** Problem **
Where a line of the material contains the string "complex", copy that line.

** Supplied records **
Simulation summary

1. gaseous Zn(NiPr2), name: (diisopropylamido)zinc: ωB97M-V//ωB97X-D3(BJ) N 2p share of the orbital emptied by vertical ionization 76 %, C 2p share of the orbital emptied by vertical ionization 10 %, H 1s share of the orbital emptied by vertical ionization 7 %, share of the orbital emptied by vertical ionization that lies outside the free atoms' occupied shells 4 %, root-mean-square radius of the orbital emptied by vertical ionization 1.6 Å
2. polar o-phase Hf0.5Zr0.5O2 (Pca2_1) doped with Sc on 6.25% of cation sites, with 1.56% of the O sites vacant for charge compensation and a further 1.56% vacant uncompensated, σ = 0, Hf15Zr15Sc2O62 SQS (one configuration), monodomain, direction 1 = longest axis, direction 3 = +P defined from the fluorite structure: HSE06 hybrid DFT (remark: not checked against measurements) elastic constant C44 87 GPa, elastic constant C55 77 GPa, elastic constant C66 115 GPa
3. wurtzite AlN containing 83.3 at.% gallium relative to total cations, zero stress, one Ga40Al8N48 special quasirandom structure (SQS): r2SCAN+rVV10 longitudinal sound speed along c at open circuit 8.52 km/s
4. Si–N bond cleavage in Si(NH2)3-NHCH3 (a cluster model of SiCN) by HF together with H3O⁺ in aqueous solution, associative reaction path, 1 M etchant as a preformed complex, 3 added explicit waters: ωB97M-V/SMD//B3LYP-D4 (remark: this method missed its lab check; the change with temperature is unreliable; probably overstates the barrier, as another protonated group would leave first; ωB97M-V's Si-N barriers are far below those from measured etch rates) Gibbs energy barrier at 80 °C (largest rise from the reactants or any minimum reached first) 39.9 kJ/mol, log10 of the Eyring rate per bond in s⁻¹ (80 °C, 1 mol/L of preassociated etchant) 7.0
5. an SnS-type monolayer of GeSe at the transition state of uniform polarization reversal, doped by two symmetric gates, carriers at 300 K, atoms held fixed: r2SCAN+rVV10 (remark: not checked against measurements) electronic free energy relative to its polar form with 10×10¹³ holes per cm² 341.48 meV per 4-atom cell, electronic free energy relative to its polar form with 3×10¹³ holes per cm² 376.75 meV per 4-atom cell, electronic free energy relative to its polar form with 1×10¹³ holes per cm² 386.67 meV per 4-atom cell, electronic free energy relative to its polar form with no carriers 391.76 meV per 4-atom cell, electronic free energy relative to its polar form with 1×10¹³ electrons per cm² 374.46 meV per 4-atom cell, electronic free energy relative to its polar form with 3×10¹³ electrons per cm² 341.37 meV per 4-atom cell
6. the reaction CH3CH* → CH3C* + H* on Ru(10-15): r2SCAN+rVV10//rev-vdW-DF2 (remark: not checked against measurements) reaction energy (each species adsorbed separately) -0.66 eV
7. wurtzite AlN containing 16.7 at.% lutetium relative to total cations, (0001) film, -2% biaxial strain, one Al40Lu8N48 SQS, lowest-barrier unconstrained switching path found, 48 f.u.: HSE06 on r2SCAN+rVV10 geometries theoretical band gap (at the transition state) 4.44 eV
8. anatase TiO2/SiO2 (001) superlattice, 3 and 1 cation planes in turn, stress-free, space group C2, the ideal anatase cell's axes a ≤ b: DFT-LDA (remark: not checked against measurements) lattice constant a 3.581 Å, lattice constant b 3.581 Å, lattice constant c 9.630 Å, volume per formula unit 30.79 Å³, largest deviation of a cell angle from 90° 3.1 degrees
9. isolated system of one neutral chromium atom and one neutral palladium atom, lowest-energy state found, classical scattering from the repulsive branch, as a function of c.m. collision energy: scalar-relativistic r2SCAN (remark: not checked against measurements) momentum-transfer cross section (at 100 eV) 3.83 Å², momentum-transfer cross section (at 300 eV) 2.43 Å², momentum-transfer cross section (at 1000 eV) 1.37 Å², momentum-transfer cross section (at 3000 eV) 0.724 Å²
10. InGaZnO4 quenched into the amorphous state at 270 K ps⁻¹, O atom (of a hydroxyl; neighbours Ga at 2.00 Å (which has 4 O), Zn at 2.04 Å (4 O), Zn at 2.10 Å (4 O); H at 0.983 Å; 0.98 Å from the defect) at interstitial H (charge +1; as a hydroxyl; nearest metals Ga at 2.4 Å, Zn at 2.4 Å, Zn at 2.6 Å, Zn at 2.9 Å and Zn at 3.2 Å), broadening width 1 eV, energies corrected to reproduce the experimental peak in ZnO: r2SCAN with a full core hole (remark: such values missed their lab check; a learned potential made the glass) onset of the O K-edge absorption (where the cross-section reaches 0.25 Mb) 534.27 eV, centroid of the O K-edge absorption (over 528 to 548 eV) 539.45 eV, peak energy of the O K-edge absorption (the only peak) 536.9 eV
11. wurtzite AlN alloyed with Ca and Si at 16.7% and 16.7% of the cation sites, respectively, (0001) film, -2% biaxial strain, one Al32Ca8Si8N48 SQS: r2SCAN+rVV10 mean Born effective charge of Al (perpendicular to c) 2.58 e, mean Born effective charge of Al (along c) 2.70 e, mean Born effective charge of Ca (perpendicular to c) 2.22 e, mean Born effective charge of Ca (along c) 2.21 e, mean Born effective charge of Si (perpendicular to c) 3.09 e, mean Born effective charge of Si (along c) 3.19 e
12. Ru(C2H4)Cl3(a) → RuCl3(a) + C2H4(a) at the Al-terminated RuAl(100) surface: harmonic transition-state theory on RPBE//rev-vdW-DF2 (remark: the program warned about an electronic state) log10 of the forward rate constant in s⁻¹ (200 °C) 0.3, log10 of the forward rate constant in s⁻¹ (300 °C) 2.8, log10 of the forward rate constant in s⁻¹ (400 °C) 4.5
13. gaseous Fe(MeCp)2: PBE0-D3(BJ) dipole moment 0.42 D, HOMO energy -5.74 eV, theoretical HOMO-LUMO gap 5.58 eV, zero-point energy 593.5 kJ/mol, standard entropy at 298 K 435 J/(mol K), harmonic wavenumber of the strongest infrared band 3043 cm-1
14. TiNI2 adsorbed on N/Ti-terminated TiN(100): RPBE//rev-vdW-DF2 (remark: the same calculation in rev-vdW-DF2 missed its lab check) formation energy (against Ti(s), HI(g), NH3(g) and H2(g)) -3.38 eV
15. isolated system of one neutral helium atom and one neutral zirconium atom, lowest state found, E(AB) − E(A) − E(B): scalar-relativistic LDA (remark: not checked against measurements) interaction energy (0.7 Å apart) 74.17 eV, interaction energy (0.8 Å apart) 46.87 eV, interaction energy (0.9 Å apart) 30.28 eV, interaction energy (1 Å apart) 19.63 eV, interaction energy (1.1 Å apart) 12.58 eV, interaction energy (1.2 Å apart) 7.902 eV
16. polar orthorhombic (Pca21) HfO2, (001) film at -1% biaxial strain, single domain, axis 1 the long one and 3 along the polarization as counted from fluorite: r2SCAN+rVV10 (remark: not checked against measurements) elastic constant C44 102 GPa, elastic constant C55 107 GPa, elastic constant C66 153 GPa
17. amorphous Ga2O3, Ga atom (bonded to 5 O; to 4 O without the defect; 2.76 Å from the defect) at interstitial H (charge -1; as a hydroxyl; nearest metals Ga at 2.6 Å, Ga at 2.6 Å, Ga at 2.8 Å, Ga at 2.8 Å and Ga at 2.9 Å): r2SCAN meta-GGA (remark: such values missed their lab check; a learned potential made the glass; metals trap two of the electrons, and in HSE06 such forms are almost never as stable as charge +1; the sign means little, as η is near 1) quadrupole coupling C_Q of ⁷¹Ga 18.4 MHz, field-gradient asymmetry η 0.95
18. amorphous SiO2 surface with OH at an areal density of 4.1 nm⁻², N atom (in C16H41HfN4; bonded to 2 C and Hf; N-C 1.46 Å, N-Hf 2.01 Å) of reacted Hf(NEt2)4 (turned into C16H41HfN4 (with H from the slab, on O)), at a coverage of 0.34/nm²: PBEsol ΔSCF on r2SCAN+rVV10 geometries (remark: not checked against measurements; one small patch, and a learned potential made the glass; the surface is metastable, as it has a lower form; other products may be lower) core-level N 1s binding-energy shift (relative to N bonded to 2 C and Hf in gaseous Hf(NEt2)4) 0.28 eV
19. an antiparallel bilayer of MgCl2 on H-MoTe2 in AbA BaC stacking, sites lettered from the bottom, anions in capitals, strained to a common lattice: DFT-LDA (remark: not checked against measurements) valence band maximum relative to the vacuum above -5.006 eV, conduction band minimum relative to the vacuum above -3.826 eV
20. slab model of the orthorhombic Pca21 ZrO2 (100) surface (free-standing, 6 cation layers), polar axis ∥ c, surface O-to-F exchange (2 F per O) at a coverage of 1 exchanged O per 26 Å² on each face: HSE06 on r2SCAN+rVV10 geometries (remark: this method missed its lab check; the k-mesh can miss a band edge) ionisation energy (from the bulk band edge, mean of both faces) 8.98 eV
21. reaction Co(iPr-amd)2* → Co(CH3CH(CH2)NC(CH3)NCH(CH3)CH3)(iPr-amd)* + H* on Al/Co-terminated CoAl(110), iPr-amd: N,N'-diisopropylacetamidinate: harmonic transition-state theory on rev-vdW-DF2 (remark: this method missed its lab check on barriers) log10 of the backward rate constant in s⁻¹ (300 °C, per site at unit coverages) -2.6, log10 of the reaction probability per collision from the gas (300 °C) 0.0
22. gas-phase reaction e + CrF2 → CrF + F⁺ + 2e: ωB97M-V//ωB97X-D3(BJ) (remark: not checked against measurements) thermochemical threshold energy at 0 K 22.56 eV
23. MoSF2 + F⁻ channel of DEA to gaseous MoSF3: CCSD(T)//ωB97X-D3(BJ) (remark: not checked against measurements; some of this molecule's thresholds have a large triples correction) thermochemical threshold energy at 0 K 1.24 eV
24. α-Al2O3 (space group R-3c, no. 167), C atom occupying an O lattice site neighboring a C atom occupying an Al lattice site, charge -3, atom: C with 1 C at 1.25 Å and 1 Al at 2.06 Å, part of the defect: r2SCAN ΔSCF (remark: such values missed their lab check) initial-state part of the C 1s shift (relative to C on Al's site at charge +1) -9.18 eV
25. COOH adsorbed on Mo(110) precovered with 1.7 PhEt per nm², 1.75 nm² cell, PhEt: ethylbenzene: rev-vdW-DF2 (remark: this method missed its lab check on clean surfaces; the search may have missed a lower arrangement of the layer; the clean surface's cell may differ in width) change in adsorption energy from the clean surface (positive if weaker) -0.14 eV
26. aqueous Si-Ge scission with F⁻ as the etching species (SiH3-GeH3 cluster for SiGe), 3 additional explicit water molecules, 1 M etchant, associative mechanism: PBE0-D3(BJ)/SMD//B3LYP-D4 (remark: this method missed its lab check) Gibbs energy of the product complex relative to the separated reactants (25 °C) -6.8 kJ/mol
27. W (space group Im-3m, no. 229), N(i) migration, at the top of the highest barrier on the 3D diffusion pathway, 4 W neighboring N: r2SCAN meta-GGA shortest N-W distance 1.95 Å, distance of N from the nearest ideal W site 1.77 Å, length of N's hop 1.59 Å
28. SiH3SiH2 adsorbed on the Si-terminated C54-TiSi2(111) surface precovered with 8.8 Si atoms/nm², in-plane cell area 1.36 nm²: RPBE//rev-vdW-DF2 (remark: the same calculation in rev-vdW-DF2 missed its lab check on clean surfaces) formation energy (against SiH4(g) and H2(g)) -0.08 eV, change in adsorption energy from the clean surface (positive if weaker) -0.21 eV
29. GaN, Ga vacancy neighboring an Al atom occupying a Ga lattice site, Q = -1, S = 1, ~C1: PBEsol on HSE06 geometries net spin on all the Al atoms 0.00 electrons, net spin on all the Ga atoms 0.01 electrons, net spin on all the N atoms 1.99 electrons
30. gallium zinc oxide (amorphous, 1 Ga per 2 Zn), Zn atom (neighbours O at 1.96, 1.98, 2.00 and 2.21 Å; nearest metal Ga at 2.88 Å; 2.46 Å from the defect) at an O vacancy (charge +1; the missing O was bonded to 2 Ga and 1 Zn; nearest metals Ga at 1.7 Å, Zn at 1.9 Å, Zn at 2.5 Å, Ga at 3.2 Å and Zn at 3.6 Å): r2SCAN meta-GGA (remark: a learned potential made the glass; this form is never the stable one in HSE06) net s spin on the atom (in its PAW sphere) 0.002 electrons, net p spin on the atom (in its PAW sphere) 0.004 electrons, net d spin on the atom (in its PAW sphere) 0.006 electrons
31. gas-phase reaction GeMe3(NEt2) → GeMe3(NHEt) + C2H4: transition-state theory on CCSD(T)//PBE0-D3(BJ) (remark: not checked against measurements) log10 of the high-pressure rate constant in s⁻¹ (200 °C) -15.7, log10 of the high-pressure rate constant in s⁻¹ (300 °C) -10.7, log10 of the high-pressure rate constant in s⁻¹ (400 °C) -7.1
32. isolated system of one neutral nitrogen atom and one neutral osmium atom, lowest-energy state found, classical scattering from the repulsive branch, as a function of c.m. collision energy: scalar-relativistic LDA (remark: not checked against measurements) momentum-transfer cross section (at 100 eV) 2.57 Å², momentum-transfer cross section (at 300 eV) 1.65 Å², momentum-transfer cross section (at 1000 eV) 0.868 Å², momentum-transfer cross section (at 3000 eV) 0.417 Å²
--
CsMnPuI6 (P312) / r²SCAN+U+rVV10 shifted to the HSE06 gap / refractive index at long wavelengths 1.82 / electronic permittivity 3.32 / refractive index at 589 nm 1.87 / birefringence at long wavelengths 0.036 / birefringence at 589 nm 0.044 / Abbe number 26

** Exercise result **
4. Si–N bond cleavage in Si(NH2)3-NHCH3 (a cluster model of SiCN) by HF together with H3O⁺ in aqueous solution, associative reaction path, 1 M etchant as a preformed complex, 3 added explicit waters: ωB97M-V/SMD//B3LYP-D4 (remark: this method missed its lab check; the change with temperature is unreliable; probably overstates the barrier, as another protonated group would leave first; ωB97M-V's Si-N barriers are far below those from measured etch rates) Gibbs energy barrier at 80 °C (largest rise from the reactants or any minimum reached first) 39.9 kJ/mol, log10 of the Eyring rate per bond in s⁻¹ (80 °C, 1 mol/L of preassociated etchant) 7.0
26. aqueous Si-Ge scission with F⁻ as the etching species (SiH3-GeH3 cluster for SiGe), 3 additional explicit water molecules, 1 M etchant, associative mechanism: PBE0-D3(BJ)/SMD//B3LYP-D4 (remark: this method missed its lab check) Gibbs energy of the product complex relative to the separated reactants (25 °C) -6.8 kJ/mol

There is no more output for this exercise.